**Exercise goal:** List each line of the data that holds the string "mean", please.
——
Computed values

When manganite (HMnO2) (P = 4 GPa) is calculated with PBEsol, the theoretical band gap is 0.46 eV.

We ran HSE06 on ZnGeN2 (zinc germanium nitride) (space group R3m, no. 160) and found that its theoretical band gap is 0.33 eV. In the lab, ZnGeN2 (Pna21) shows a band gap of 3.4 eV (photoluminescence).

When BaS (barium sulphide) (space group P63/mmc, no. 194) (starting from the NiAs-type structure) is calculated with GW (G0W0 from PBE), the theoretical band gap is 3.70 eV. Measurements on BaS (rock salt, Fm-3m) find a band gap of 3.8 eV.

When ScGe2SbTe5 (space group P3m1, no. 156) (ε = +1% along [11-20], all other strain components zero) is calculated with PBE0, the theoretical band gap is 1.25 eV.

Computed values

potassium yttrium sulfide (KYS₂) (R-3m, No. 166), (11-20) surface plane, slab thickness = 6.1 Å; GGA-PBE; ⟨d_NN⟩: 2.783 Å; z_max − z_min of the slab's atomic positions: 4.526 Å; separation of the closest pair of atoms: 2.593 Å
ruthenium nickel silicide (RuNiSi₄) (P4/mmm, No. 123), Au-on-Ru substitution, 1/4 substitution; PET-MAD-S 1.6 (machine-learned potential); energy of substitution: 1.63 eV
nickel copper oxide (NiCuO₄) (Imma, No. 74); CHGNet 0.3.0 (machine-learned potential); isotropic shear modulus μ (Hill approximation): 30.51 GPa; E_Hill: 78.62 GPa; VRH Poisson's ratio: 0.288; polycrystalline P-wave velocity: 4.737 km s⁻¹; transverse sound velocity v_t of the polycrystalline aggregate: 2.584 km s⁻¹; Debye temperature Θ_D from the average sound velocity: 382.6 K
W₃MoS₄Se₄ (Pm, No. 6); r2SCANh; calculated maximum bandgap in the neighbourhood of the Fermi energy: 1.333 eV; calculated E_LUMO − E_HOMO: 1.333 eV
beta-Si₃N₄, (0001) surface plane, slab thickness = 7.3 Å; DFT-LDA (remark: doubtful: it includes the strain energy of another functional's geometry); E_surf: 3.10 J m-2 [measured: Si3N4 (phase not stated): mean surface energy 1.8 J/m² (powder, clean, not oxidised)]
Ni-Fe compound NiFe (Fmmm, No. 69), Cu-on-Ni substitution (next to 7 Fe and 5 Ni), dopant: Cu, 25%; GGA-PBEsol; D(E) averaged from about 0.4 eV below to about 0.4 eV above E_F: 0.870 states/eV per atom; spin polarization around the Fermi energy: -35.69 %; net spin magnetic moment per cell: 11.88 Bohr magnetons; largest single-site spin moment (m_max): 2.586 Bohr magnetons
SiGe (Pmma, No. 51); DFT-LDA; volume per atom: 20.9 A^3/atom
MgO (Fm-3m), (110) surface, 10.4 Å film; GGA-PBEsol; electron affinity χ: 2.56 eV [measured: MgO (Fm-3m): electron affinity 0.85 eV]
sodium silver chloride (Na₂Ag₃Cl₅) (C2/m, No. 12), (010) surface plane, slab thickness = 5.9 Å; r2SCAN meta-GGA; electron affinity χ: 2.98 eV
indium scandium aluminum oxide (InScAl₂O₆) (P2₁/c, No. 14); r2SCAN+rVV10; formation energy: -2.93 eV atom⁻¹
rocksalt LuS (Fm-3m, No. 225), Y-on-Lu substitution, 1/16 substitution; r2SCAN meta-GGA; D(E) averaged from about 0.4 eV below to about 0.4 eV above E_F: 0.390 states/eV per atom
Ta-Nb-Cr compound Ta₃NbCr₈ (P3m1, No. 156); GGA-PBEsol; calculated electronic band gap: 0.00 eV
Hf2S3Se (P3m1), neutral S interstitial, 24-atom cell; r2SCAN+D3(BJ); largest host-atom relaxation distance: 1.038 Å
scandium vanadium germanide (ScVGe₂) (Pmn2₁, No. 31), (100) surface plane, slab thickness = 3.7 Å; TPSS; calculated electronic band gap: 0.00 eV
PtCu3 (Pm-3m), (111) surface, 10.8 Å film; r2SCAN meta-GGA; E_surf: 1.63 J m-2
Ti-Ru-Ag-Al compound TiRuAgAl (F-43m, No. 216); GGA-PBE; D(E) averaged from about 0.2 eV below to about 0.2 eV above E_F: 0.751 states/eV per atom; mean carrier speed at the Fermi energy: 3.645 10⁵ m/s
——
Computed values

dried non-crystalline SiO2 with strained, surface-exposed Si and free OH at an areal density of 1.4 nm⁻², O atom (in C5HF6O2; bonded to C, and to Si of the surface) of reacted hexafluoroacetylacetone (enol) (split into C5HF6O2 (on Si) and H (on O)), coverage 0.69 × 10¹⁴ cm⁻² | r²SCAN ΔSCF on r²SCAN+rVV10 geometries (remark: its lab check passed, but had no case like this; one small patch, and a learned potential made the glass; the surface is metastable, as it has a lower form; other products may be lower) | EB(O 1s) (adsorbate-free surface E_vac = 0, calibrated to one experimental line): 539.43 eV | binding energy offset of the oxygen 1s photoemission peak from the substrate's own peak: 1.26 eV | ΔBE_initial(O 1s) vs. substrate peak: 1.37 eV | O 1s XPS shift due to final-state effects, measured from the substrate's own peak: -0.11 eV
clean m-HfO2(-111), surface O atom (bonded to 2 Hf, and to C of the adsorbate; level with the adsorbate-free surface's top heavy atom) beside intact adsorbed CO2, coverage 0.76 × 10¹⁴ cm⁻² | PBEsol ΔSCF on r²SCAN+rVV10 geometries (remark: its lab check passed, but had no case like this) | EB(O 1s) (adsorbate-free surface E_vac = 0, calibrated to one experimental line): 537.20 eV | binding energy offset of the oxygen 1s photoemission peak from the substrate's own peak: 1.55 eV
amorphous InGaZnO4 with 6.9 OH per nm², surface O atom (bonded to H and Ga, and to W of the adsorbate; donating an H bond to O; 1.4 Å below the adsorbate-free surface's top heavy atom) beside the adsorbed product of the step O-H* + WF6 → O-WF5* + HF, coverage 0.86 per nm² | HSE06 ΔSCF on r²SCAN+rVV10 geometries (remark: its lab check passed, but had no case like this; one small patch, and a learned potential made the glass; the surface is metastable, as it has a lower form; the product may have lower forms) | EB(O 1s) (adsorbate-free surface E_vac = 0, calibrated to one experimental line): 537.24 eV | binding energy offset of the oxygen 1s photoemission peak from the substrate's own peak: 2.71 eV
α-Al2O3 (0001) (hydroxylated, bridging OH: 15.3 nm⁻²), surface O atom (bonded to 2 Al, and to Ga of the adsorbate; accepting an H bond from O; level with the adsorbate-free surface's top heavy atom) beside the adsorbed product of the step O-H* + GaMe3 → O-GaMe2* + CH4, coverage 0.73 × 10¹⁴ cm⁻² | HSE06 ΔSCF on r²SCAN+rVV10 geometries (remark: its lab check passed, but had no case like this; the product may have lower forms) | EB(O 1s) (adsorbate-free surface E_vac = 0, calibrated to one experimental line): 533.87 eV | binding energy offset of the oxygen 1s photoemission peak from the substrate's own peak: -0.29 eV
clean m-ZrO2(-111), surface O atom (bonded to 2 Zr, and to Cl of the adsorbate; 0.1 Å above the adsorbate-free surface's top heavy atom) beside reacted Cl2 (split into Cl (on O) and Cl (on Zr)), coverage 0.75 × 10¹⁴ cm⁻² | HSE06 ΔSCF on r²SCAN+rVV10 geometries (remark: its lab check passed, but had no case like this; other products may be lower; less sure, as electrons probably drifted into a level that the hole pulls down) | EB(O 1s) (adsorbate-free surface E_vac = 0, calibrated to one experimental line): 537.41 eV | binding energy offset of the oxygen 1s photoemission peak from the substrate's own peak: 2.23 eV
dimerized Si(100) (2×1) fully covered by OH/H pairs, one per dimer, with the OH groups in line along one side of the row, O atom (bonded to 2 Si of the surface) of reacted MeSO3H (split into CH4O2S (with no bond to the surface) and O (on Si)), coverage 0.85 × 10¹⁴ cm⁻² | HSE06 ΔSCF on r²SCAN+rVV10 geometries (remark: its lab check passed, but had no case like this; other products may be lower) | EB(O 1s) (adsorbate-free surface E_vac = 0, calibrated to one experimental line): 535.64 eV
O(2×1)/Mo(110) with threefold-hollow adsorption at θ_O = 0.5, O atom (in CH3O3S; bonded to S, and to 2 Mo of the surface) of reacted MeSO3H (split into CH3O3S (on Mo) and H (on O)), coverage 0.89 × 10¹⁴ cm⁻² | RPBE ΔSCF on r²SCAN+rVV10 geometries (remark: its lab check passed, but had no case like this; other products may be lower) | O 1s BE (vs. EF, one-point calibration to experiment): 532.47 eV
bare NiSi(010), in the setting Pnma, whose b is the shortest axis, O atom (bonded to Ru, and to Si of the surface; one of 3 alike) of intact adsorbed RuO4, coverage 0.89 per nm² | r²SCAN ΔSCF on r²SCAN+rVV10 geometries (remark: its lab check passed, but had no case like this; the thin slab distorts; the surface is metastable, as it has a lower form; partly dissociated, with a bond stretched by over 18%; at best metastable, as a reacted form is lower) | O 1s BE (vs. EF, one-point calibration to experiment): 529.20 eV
——
**Result below:**
beta-Si₃N₄, (0001) surface plane, slab thickness = 7.3 Å; DFT-LDA (remark: doubtful: it includes the strain energy of another functional's geometry); E_surf: 3.10 J m-2 [measured: Si3N4 (phase not stated): mean surface energy 1.8 J/m² (powder, clean, not oxidised)]
Ti-Ru-Ag-Al compound TiRuAgAl (F-43m, No. 216); GGA-PBE; D(E) averaged from about 0.2 eV below to about 0.2 eV above E_F: 0.751 states/eV per atom; mean carrier speed at the Fermi energy: 3.645 10⁵ m/s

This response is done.